Work item →
Restate the material below word for word, from its first line to its last.

Records for the task →
Calculated properties

## LaSc3Te6 [P21/m]
r2SCAN+rVV10 results
stiffness matrix element C11: 84.7 GPa
stiffness matrix element C12: 29.2 GPa
stiffness matrix element C13: 42.2 GPa
stiffness matrix element C22: 88.6 GPa
stiffness matrix element C23: 40.5 GPa
stiffness matrix element C33: 93.7 GPa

Written response →
Calculated properties

## LaSc3Te6 [P21/m]
r2SCAN+rVV10 results
stiffness matrix element C11: 84.7 GPa
stiffness matrix element C12: 29.2 GPa
stiffness matrix element C13: 42.2 GPa
stiffness matrix element C22: 88.6 GPa
stiffness matrix element C23: 40.5 GPa
stiffness matrix element C33: 93.7 GPa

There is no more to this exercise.